▶ [What the task requires]: Look through the entries. Copy each line that has the word "imaginary".

▶ [Supplied data]:
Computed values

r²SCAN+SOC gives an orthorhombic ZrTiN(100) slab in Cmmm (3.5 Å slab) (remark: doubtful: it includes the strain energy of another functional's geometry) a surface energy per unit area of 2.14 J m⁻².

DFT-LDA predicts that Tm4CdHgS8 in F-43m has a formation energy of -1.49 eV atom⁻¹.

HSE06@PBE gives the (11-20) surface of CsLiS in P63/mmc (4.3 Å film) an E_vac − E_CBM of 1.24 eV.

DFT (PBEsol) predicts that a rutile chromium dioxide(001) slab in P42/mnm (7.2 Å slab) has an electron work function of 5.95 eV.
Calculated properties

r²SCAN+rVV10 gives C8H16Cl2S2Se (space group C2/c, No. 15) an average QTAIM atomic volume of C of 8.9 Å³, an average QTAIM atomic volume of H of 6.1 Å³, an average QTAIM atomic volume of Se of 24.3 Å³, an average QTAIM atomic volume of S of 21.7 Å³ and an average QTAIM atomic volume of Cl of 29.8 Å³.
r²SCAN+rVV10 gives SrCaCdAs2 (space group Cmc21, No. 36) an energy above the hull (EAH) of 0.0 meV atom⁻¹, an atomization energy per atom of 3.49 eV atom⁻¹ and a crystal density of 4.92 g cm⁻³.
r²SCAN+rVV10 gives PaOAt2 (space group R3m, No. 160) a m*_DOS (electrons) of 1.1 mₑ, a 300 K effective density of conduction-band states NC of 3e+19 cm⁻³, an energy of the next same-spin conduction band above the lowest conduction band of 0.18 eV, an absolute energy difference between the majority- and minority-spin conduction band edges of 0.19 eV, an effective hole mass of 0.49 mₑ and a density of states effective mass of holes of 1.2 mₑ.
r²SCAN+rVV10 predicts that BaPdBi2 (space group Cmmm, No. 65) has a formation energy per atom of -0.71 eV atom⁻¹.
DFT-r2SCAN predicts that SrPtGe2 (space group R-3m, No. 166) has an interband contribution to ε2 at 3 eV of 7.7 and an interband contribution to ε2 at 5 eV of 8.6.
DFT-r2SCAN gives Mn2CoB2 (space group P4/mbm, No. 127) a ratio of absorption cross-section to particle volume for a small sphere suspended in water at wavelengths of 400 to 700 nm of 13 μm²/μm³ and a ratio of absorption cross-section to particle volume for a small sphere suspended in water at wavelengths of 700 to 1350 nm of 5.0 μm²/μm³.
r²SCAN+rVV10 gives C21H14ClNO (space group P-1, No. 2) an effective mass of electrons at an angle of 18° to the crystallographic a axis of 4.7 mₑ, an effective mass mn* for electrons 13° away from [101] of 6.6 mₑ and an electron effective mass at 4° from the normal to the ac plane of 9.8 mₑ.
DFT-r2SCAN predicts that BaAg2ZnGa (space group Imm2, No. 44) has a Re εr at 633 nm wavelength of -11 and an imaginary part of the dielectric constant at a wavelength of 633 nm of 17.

* * *

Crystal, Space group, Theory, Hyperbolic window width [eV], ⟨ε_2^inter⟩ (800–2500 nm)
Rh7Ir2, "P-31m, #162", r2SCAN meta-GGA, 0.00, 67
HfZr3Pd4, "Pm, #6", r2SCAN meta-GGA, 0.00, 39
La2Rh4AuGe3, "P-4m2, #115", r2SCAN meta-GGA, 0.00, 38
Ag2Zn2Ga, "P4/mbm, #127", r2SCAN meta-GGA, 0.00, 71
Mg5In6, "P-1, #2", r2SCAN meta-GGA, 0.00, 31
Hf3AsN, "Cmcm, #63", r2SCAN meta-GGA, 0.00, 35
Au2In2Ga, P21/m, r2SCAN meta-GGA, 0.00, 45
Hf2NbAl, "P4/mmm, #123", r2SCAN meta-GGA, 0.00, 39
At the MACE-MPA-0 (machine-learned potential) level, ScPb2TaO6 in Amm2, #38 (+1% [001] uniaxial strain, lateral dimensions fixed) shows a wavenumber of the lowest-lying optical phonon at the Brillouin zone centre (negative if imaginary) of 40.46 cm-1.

---

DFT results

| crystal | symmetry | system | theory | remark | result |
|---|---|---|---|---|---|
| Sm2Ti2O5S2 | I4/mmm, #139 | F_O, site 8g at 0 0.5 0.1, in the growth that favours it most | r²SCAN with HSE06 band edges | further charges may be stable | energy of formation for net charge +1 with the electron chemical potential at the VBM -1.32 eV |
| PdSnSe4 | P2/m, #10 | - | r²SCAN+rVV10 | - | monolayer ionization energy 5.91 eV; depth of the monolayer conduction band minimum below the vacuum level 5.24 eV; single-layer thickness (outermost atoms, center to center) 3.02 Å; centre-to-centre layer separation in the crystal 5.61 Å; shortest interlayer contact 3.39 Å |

▶ [Task response]:
DFT-r2SCAN predicts that BaAg2ZnGa (space group Imm2, No. 44) has a Re εr at 633 nm wavelength of -11 and an imaginary part of the dielectric constant at a wavelength of 633 nm of 17.
At the MACE-MPA-0 (machine-learned potential) level, ScPb2TaO6 in Amm2, #38 (+1% [001] uniaxial strain, lateral dimensions fixed) shows a wavenumber of the lowest-lying optical phonon at the Brillouin zone centre (negative if imaginary) of 40.46 cm-1.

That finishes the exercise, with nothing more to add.